## [TASK PROMPT]
Your task is to copy the lines of the data below from the line holding "formula; method; remark; result" through the line holding "Al0.1875Ga0.8125N/In0.0625Al0.9375N on GaN(10−10);", inclusive, exactly and with nothing added.

(Collected data entries)
§
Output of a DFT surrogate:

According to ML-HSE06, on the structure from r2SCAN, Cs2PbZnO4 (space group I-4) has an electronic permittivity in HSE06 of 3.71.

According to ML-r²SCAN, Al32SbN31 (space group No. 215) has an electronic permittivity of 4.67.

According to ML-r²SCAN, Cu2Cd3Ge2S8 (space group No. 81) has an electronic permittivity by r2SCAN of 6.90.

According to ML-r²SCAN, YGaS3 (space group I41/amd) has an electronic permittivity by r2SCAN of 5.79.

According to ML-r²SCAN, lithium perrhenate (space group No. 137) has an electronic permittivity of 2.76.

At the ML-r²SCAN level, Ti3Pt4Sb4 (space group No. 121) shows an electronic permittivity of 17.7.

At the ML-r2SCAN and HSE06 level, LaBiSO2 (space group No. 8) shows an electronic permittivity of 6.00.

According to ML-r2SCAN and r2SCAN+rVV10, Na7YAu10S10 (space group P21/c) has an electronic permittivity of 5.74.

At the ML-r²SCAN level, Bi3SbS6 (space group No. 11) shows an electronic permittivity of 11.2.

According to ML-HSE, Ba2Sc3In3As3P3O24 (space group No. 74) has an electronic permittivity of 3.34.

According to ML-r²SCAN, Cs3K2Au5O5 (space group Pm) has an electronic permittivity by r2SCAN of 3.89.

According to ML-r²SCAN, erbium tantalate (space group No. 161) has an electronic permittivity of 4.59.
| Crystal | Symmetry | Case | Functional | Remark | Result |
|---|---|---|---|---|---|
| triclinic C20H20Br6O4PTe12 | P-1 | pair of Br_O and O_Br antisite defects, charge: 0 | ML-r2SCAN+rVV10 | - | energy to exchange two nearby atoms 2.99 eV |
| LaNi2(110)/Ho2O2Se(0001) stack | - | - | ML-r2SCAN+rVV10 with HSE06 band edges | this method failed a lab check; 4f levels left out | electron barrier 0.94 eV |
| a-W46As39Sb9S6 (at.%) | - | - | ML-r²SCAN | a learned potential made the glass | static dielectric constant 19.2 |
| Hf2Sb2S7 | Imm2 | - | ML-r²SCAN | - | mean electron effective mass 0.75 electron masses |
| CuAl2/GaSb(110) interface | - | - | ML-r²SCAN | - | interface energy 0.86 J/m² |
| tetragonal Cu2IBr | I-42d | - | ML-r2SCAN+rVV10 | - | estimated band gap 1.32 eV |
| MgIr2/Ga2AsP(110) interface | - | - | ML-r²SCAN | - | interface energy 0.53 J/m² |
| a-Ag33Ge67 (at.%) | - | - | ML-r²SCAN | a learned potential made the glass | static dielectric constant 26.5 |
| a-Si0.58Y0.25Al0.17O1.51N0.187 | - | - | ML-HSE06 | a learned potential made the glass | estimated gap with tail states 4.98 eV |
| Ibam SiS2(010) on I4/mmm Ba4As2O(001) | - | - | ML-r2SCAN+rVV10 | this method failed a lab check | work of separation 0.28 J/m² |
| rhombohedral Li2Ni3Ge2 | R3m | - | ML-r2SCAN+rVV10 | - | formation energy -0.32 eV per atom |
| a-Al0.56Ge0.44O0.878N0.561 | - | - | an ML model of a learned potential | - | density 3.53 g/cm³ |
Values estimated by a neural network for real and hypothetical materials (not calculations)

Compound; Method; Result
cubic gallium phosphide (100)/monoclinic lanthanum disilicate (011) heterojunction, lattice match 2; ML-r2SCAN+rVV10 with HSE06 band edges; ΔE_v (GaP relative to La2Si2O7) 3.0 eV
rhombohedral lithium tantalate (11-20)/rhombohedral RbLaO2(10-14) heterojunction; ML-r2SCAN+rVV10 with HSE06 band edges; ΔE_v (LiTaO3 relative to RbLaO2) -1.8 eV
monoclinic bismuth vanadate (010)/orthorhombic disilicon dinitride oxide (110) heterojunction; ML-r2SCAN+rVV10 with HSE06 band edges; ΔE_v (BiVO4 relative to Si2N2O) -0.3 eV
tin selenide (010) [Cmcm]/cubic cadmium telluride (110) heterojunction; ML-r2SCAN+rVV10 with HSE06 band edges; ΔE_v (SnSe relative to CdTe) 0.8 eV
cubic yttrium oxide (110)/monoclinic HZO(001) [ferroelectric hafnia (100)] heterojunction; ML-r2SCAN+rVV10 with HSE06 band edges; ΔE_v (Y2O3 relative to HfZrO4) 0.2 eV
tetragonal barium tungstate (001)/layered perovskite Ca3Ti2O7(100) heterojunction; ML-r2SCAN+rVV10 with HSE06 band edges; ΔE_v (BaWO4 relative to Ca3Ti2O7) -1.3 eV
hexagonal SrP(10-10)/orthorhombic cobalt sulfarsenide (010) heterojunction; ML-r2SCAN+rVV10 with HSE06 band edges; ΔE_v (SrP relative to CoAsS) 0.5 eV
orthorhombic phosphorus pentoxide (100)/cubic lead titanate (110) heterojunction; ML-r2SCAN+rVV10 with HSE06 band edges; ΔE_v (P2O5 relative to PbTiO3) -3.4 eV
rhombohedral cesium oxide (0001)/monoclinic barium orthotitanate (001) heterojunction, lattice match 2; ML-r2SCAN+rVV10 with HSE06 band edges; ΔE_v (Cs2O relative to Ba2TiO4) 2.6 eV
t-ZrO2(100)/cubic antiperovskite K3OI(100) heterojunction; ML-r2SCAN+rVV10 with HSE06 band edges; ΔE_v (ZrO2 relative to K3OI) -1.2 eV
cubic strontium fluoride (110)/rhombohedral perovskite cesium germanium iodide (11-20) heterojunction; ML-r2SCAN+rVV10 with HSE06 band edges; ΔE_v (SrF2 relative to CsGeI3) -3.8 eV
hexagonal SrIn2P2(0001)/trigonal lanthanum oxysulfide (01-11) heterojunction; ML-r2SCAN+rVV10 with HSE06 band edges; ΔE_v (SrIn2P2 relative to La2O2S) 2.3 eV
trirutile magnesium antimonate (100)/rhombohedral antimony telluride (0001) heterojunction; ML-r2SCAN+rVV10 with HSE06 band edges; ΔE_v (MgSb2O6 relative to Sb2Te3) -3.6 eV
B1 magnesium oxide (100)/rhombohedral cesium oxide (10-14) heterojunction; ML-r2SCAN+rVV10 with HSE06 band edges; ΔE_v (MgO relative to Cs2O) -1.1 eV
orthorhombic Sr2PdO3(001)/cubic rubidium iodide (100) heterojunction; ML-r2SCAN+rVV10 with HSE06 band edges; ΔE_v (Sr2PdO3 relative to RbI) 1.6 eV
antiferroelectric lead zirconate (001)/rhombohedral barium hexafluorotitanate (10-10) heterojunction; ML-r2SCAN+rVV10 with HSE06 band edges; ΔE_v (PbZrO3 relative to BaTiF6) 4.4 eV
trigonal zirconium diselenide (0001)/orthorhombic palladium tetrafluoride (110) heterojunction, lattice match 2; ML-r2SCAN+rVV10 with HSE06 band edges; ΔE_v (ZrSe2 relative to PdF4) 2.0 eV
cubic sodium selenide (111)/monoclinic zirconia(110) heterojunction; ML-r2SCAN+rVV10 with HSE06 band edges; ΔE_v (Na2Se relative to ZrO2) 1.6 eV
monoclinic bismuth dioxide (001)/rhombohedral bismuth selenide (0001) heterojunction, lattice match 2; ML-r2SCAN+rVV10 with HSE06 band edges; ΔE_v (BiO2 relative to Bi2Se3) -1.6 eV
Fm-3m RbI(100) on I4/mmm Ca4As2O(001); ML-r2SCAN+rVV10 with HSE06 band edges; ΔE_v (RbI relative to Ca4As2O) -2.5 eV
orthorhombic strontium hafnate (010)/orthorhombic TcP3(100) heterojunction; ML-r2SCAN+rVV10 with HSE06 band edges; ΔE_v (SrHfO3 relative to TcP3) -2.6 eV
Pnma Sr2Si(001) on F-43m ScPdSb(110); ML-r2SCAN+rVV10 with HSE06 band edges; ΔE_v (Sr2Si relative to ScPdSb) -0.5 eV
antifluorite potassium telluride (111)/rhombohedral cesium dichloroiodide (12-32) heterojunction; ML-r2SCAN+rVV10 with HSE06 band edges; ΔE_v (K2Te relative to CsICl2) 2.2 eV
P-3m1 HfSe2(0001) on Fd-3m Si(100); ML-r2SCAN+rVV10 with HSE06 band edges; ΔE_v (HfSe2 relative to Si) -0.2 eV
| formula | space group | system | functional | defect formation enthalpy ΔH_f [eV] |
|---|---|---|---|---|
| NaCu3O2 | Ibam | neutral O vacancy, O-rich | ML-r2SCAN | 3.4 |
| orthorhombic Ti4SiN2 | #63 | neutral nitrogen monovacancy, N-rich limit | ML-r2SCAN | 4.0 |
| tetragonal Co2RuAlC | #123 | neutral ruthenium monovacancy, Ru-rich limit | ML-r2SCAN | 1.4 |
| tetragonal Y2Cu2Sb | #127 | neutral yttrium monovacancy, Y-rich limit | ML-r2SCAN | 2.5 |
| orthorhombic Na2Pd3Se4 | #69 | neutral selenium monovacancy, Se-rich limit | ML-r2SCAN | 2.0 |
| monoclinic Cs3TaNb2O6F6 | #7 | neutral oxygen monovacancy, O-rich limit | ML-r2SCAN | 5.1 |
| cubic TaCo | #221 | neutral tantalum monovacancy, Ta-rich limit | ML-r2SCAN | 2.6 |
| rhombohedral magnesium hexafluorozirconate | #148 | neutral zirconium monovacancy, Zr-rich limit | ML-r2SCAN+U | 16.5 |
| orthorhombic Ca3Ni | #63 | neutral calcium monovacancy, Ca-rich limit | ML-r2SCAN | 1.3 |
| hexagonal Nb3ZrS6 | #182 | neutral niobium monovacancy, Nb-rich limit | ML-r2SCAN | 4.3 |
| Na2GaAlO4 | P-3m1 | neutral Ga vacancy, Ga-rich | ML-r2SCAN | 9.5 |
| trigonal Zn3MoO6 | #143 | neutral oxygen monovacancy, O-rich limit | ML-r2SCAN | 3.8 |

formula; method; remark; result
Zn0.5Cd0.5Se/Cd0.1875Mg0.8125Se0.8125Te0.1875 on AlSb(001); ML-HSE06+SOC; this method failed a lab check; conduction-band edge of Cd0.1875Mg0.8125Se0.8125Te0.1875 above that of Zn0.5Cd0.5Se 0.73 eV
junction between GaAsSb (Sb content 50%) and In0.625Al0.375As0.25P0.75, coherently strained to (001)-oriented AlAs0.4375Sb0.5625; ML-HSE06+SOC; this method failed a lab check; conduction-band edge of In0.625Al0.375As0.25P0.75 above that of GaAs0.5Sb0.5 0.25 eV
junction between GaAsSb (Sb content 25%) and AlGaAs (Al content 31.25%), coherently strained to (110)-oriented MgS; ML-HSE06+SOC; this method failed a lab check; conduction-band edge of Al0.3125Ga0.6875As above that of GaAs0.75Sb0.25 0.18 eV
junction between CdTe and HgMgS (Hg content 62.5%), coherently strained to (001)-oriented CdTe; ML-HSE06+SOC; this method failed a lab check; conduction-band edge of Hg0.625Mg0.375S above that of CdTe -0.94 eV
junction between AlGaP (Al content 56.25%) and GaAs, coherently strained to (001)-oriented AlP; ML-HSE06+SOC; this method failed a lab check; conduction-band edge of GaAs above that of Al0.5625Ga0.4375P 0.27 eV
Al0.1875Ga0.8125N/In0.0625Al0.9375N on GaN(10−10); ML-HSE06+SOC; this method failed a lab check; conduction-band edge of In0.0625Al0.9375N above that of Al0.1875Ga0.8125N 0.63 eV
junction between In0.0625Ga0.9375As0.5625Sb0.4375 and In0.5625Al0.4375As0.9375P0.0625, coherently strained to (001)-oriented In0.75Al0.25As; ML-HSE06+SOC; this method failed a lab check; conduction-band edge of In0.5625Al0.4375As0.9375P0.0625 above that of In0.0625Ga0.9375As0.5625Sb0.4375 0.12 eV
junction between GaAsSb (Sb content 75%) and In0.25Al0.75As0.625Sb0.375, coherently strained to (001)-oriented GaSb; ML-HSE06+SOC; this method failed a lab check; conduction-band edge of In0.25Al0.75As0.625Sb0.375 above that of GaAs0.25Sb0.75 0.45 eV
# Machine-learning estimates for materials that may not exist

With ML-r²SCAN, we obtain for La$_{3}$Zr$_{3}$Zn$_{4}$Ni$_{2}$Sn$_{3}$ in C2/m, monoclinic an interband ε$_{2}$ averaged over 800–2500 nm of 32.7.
§
## [TASK RESPONSE]
formula; method; remark; result
Zn0.5Cd0.5Se/Cd0.1875Mg0.8125Se0.8125Te0.1875 on AlSb(001); ML-HSE06+SOC; this method failed a lab check; conduction-band edge of Cd0.1875Mg0.8125Se0.8125Te0.1875 above that of Zn0.5Cd0.5Se 0.73 eV
junction between GaAsSb (Sb content 50%) and In0.625Al0.375As0.25P0.75, coherently strained to (001)-oriented AlAs0.4375Sb0.5625; ML-HSE06+SOC; this method failed a lab check; conduction-band edge of In0.625Al0.375As0.25P0.75 above that of GaAs0.5Sb0.5 0.25 eV
junction between GaAsSb (Sb content 25%) and AlGaAs (Al content 31.25%), coherently strained to (110)-oriented MgS; ML-HSE06+SOC; this method failed a lab check; conduction-band edge of Al0.3125Ga0.6875As above that of GaAs0.75Sb0.25 0.18 eV
junction between CdTe and HgMgS (Hg content 62.5%), coherently strained to (001)-oriented CdTe; ML-HSE06+SOC; this method failed a lab check; conduction-band edge of Hg0.625Mg0.375S above that of CdTe -0.94 eV
junction between AlGaP (Al content 56.25%) and GaAs, coherently strained to (001)-oriented AlP; ML-HSE06+SOC; this method failed a lab check; conduction-band edge of GaAs above that of Al0.5625Ga0.4375P 0.27 eV
Al0.1875Ga0.8125N/In0.0625Al0.9375N on GaN(10−10); ML-HSE06+SOC; this method failed a lab check; conduction-band edge of In0.0625Al0.9375N above that of Al0.1875Ga0.8125N 0.63 eV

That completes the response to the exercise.